* **What you will do**:
The entries shown below are to be printed in full, unaltered.

:: Exercise input

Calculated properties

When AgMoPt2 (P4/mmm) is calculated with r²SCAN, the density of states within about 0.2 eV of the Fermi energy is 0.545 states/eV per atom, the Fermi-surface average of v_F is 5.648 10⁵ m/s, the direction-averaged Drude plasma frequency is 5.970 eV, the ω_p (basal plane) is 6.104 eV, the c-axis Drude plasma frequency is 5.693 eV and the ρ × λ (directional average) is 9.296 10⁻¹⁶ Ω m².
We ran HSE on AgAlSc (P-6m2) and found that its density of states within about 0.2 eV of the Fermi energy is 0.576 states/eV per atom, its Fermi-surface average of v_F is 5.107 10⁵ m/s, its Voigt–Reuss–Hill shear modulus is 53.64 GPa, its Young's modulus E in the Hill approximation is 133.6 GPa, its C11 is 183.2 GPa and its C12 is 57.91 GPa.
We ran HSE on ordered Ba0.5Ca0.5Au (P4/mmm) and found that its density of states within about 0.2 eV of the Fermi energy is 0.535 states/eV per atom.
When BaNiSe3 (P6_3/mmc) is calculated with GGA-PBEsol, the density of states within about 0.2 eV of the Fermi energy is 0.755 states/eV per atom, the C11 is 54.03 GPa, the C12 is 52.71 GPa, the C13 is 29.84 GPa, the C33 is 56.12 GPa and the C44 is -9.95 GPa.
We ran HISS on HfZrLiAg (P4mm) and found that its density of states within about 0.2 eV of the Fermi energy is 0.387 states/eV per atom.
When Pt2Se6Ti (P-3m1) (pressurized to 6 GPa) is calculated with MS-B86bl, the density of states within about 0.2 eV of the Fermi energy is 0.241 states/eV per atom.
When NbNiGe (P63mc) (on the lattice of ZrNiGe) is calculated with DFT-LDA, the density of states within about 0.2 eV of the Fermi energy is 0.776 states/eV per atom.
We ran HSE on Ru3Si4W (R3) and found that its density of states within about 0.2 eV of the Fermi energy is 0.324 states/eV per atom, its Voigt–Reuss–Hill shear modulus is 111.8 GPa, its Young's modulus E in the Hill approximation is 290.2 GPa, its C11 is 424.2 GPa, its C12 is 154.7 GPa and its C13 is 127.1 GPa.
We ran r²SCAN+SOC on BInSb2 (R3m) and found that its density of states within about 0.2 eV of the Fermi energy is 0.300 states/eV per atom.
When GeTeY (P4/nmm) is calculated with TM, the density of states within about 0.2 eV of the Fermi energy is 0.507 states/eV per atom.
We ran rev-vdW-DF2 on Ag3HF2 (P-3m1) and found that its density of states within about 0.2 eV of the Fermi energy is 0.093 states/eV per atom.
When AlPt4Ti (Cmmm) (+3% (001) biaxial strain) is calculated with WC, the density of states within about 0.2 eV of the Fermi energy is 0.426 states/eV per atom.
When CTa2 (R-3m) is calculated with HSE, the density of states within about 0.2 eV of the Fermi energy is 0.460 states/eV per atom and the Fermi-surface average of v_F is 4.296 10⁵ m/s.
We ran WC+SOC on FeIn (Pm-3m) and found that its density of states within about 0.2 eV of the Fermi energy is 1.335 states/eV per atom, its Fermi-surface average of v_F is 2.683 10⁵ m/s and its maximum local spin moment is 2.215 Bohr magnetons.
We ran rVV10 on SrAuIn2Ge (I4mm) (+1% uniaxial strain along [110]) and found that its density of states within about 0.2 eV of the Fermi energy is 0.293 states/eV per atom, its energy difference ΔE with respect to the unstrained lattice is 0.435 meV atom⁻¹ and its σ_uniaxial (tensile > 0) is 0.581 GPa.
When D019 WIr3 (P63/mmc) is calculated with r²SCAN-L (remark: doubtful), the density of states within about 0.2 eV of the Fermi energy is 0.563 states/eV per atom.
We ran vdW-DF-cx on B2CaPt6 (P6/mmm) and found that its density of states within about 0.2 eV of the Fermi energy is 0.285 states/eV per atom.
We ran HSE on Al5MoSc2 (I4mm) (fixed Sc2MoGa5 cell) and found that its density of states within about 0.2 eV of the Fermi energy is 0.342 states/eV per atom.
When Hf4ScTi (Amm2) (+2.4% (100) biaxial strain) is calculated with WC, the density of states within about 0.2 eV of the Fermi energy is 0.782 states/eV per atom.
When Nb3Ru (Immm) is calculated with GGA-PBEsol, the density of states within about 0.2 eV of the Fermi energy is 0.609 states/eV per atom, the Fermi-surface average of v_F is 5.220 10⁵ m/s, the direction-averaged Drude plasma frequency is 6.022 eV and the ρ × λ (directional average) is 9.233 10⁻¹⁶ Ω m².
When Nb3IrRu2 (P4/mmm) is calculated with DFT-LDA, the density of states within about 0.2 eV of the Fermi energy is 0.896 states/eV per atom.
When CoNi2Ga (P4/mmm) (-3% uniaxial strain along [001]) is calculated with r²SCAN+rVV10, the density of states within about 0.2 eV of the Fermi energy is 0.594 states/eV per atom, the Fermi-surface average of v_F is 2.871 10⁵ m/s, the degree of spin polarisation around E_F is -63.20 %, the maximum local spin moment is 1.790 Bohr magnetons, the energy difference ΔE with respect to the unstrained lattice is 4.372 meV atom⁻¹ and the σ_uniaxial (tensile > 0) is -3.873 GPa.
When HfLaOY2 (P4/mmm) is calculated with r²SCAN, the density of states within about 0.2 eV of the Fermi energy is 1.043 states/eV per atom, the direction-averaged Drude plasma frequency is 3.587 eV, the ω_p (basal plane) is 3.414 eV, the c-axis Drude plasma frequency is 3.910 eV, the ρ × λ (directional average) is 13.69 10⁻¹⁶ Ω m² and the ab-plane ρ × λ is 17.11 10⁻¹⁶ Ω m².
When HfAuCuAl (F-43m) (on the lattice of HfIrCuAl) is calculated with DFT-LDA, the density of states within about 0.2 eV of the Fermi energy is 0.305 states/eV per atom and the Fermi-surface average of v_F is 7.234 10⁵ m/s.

::::

* **Response area**:
Calculated properties

When AgMoPt2 (P4/mmm) is calculated with r²SCAN, the density of states within about 0.2 eV of the Fermi energy is 0.545 states/eV per atom, the Fermi-surface average of v_F is 5.648 10⁵ m/s, the direction-averaged Drude plasma frequency is 5.970 eV, the ω_p (basal plane) is 6.104 eV, the c-axis Drude plasma frequency is 5.693 eV and the ρ × λ (directional average) is 9.296 10⁻¹⁶ Ω m².
We ran HSE on AgAlSc (P-6m2) and found that its density of states within about 0.2 eV of the Fermi energy is 0.576 states/eV per atom, its Fermi-surface average of v_F is 5.107 10⁵ m/s, its Voigt–Reuss–Hill shear modulus is 53.64 GPa, its Young's modulus E in the Hill approximation is 133.6 GPa, its C11 is 183.2 GPa and its C12 is 57.91 GPa.
We ran HSE on ordered Ba0.5Ca0.5Au (P4/mmm) and found that its density of states within about 0.2 eV of the Fermi energy is 0.535 states/eV per atom.
When BaNiSe3 (P6_3/mmc) is calculated with GGA-PBEsol, the density of states within about 0.2 eV of the Fermi energy is 0.755 states/eV per atom, the C11 is 54.03 GPa, the C12 is 52.71 GPa, the C13 is 29.84 GPa, the C33 is 56.12 GPa and the C44 is -9.95 GPa.
We ran HISS on HfZrLiAg (P4mm) and found that its density of states within about 0.2 eV of the Fermi energy is 0.387 states/eV per atom.
When Pt2Se6Ti (P-3m1) (pressurized to 6 GPa) is calculated with MS-B86bl, the density of states within about 0.2 eV of the Fermi energy is 0.241 states/eV per atom.
When NbNiGe (P63mc) (on the lattice of ZrNiGe) is calculated with DFT-LDA, the density of states within about 0.2 eV of the Fermi energy is 0.776 states/eV per atom.
We ran HSE on Ru3Si4W (R3) and found that its density of states within about 0.2 eV of the Fermi energy is 0.324 states/eV per atom, its Voigt–Reuss–Hill shear modulus is 111.8 GPa, its Young's modulus E in the Hill approximation is 290.2 GPa, its C11 is 424.2 GPa, its C12 is 154.7 GPa and its C13 is 127.1 GPa.
We ran r²SCAN+SOC on BInSb2 (R3m) and found that its density of states within about 0.2 eV of the Fermi energy is 0.300 states/eV per atom.
When GeTeY (P4/nmm) is calculated with TM, the density of states within about 0.2 eV of the Fermi energy is 0.507 states/eV per atom.
We ran rev-vdW-DF2 on Ag3HF2 (P-3m1) and found that its density of states within about 0.2 eV of the Fermi energy is 0.093 states/eV per atom.
When AlPt4Ti (Cmmm) (+3% (001) biaxial strain) is calculated with WC, the density of states within about 0.2 eV of the Fermi energy is 0.426 states/eV per atom.
When CTa2 (R-3m) is calculated with HSE, the density of states within about 0.2 eV of the Fermi energy is 0.460 states/eV per atom and the Fermi-surface average of v_F is 4.296 10⁵ m/s.
We ran WC+SOC on FeIn (Pm-3m) and found that its density of states within about 0.2 eV of the Fermi energy is 1.335 states/eV per atom, its Fermi-surface average of v_F is 2.683 10⁵ m/s and its maximum local spin moment is 2.215 Bohr magnetons.
We ran rVV10 on SrAuIn2Ge (I4mm) (+1% uniaxial strain along [110]) and found that its density of states within about 0.2 eV of the Fermi energy is 0.293 states/eV per atom, its energy difference ΔE with respect to the unstrained lattice is 0.435 meV atom⁻¹ and its σ_uniaxial (tensile > 0) is 0.581 GPa.
When D019 WIr3 (P63/mmc) is calculated with r²SCAN-L (remark: doubtful), the density of states within about 0.2 eV of the Fermi energy is 0.563 states/eV per atom.
We ran vdW-DF-cx on B2CaPt6 (P6/mmm) and found that its density of states within about 0.2 eV of the Fermi energy is 0.285 states/eV per atom.
We ran HSE on Al5MoSc2 (I4mm) (fixed Sc2MoGa5 cell) and found that its density of states within about 0.2 eV of the Fermi energy is 0.342 states/eV per atom.
When Hf4ScTi (Amm2) (+2.4% (100) biaxial strain) is calculated with WC, the density of states within about 0.2 eV of the Fermi energy is 0.782 states/eV per atom.
When Nb3Ru (Immm) is calculated with GGA-PBEsol, the density of states within about 0.2 eV of the Fermi energy is 0.609 states/eV per atom, the Fermi-surface average of v_F is 5.220 10⁵ m/s, the direction-averaged Drude plasma frequency is 6.022 eV and the ρ × λ (directional average) is 9.233 10⁻¹⁶ Ω m².
When Nb3IrRu2 (P4/mmm) is calculated with DFT-LDA, the density of states within about 0.2 eV of the Fermi energy is 0.896 states/eV per atom.
When CoNi2Ga (P4/mmm) (-3% uniaxial strain along [001]) is calculated with r²SCAN+rVV10, the density of states within about 0.2 eV of the Fermi energy is 0.594 states/eV per atom, the Fermi-surface average of v_F is 2.871 10⁵ m/s, the degree of spin polarisation around E_F is -63.20 %, the maximum local spin moment is 1.790 Bohr magnetons, the energy difference ΔE with respect to the unstrained lattice is 4.372 meV atom⁻¹ and the σ_uniaxial (tensile > 0) is -3.873 GPa.
When HfLaOY2 (P4/mmm) is calculated with r²SCAN, the density of states within about 0.2 eV of the Fermi energy is 1.043 states/eV per atom, the direction-averaged Drude plasma frequency is 3.587 eV, the ω_p (basal plane) is 3.414 eV, the c-axis Drude plasma frequency is 3.910 eV, the ρ × λ (directional average) is 13.69 10⁻¹⁶ Ω m² and the ab-plane ρ × λ is 17.11 10⁻¹⁶ Ω m².
When HfAuCuAl (F-43m) (on the lattice of HfIrCuAl) is calculated with DFT-LDA, the density of states within about 0.2 eV of the Fermi energy is 0.305 states/eV per atom and the Fermi-surface average of v_F is 7.234 10⁵ m/s.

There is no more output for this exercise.